> [Action item]: Start at the line below containing "element 0.98 eV |" and stop at the line containing "boundaries -0.86 eV |". Repeat every line of that stretch exactly, and nothing outside it.

(Task input Opens)

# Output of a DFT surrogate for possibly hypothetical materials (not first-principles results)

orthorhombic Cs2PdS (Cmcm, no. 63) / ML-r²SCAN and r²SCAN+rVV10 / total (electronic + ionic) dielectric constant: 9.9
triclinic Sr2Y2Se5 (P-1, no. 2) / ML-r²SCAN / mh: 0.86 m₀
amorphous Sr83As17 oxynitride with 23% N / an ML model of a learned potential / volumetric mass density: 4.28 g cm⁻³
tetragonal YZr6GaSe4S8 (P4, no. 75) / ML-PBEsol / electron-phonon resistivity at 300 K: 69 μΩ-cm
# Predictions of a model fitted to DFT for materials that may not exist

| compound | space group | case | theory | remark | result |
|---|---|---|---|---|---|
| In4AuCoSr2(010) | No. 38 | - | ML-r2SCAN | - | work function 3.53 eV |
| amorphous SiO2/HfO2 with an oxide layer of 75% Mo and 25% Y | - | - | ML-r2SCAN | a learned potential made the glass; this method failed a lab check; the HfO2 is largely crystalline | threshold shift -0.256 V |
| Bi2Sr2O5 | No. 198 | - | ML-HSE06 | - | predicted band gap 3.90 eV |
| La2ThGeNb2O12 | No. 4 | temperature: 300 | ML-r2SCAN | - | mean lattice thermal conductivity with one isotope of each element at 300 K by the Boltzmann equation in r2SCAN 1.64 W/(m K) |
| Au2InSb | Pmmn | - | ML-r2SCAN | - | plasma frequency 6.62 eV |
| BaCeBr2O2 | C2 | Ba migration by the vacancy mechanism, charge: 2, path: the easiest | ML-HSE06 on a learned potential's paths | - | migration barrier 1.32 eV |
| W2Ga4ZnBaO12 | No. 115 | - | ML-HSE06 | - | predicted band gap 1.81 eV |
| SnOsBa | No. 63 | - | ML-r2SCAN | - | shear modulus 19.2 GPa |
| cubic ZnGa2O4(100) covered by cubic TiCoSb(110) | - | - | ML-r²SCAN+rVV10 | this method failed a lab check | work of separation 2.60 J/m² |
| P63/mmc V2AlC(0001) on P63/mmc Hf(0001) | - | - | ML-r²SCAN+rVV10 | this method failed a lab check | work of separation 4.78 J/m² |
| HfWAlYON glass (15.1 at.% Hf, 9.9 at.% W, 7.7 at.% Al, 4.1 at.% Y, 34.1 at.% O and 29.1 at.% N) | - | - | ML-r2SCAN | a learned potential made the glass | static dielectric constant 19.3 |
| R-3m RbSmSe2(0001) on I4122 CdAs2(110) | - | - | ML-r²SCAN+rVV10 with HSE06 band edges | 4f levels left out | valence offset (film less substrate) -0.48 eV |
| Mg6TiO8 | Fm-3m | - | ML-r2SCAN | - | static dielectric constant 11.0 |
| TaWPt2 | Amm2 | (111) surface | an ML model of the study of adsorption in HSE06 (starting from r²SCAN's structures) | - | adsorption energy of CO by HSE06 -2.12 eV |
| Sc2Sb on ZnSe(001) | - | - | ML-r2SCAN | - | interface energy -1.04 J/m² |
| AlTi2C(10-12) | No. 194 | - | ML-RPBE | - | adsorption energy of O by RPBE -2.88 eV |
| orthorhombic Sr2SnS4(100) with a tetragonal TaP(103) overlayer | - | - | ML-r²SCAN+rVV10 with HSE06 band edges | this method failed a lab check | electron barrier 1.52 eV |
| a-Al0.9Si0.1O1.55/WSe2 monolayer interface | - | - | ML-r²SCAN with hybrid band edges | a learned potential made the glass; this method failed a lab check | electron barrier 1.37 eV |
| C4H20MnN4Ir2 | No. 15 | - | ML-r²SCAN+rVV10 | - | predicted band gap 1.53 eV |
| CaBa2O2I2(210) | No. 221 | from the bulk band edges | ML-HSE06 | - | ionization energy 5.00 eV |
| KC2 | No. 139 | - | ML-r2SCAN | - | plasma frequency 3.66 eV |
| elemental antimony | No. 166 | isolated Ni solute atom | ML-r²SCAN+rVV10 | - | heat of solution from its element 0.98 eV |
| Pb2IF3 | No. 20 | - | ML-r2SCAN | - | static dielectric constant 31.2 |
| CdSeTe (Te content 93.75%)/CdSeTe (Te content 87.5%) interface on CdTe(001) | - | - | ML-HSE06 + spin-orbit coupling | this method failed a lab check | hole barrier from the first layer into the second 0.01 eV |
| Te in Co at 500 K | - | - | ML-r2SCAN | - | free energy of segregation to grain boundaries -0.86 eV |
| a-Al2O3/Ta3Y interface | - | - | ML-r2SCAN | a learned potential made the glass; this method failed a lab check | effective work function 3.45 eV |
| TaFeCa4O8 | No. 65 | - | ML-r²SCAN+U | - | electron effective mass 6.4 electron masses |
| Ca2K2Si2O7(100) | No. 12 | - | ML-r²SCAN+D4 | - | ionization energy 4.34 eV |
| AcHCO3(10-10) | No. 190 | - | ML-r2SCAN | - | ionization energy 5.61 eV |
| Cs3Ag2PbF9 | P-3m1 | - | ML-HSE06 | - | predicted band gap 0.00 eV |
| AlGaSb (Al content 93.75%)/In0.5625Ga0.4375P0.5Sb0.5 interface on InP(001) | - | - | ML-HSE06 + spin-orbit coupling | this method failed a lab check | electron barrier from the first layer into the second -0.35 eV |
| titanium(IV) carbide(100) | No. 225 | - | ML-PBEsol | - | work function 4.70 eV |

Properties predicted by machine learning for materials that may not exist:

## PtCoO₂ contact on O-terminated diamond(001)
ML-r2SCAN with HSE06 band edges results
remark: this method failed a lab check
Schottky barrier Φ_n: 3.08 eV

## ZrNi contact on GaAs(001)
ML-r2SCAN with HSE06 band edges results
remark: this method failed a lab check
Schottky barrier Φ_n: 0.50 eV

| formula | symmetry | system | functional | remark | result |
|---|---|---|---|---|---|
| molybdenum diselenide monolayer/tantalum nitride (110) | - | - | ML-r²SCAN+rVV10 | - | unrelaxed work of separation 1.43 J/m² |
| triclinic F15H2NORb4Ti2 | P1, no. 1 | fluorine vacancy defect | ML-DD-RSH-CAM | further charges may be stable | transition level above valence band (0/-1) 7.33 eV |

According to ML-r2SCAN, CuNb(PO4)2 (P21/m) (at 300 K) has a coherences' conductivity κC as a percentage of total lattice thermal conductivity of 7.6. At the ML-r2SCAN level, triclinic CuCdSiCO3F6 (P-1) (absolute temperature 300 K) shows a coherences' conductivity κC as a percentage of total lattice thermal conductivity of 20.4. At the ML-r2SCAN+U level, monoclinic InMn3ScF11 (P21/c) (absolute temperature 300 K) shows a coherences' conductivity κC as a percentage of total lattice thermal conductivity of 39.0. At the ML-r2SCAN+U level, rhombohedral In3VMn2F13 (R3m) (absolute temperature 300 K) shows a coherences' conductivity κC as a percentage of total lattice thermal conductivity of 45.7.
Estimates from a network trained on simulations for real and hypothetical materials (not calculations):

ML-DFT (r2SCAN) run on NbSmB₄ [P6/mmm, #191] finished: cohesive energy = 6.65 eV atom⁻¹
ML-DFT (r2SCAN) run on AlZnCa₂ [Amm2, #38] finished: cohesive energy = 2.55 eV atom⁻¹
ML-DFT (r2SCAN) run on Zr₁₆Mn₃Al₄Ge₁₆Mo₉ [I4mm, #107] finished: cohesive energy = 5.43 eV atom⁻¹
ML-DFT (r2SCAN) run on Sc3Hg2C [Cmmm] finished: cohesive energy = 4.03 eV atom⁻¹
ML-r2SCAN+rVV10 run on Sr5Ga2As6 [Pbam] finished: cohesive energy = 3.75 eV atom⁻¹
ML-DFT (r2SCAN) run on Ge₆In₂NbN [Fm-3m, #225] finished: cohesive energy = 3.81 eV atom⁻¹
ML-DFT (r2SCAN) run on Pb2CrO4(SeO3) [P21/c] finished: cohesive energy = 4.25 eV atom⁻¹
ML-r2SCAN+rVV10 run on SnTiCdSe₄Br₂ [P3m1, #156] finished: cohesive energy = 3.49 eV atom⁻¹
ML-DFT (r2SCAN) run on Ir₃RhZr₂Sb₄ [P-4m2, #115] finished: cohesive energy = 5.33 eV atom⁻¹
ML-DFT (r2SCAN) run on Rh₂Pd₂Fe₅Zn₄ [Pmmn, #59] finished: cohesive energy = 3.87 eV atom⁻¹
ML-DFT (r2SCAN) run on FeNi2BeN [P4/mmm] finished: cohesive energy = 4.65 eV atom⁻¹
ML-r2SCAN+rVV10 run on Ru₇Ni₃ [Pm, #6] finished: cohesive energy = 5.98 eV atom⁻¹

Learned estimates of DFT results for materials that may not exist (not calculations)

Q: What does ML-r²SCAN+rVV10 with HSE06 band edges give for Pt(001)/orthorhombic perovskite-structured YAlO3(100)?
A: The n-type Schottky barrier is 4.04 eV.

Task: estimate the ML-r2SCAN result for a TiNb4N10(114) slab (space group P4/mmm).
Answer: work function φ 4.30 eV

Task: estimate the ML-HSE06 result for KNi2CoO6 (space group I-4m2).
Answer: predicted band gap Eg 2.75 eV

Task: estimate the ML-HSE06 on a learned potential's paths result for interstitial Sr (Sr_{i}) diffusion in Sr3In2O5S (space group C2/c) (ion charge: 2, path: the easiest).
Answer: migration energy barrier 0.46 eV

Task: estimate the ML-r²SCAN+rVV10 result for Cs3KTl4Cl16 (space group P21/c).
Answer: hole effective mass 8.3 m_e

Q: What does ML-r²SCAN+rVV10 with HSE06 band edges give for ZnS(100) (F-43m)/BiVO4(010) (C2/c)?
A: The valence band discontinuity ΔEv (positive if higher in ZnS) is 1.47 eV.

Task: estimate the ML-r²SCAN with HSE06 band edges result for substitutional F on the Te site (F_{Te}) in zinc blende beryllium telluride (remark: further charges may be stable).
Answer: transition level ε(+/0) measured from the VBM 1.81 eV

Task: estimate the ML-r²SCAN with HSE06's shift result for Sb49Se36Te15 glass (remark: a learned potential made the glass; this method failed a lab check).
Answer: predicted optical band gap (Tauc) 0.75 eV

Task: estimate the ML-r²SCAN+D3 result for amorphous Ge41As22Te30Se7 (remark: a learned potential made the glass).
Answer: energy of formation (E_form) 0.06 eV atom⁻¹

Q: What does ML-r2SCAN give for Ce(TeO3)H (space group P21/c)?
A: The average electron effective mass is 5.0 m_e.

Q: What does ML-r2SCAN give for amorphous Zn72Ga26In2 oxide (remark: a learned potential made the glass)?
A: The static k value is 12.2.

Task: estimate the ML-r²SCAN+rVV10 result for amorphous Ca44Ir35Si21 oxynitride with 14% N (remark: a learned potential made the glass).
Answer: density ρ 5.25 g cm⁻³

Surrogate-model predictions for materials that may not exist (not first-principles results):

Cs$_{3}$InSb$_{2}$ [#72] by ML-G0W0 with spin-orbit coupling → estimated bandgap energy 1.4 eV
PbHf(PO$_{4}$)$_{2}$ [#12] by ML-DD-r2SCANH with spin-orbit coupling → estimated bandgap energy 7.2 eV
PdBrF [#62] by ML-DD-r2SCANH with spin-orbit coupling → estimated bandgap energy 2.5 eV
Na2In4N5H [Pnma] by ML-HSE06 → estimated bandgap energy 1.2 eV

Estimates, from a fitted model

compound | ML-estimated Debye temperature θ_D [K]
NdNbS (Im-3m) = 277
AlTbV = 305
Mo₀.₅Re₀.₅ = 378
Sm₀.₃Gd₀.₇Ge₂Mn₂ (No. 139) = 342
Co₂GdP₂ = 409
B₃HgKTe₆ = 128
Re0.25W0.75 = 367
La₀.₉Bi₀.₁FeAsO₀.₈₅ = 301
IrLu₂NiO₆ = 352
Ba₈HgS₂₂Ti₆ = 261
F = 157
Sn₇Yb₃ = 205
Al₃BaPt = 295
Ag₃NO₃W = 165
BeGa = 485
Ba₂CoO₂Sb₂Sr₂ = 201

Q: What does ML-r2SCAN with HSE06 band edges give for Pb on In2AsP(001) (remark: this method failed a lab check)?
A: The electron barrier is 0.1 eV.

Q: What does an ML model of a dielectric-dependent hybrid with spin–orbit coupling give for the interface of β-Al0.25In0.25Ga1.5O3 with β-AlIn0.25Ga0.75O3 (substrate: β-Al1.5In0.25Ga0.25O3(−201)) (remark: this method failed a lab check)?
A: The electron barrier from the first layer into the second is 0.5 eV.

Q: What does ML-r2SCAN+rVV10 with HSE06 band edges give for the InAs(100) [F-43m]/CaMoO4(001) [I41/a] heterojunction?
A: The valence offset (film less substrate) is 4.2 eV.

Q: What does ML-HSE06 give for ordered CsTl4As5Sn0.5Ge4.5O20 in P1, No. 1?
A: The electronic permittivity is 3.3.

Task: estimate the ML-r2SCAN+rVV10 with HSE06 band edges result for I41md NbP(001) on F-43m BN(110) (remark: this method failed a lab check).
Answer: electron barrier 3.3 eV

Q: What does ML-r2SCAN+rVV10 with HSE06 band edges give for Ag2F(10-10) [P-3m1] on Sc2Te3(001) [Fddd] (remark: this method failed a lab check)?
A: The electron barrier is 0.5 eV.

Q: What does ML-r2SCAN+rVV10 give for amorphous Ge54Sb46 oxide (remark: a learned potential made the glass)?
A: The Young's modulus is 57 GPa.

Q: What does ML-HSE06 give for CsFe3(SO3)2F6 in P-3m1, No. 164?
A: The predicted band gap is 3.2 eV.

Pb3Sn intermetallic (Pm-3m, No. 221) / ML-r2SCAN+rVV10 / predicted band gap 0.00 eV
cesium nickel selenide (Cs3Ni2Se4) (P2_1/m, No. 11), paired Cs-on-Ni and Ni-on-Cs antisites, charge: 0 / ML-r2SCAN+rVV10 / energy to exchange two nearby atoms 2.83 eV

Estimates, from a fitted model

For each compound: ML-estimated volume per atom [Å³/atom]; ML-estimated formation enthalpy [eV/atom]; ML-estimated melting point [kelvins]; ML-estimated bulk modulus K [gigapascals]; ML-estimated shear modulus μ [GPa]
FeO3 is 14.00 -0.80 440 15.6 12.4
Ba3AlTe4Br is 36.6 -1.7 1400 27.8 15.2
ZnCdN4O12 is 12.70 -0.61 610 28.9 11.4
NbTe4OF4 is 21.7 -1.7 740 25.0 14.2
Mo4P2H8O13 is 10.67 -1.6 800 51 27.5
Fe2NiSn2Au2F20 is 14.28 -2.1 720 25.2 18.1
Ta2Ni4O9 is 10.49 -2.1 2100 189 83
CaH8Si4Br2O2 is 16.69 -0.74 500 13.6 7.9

(Task input Closes)

> [Finished exercise]:
| elemental antimony | No. 166 | isolated Ni solute atom | ML-r²SCAN+rVV10 | - | heat of solution from its element 0.98 eV |
| Pb2IF3 | No. 20 | - | ML-r2SCAN | - | static dielectric constant 31.2 |
| CdSeTe (Te content 93.75%)/CdSeTe (Te content 87.5%) interface on CdTe(001) | - | - | ML-HSE06 + spin-orbit coupling | this method failed a lab check | hole barrier from the first layer into the second 0.01 eV |
| Te in Co at 500 K | - | - | ML-r2SCAN | - | free energy of segregation to grain boundaries -0.86 eV |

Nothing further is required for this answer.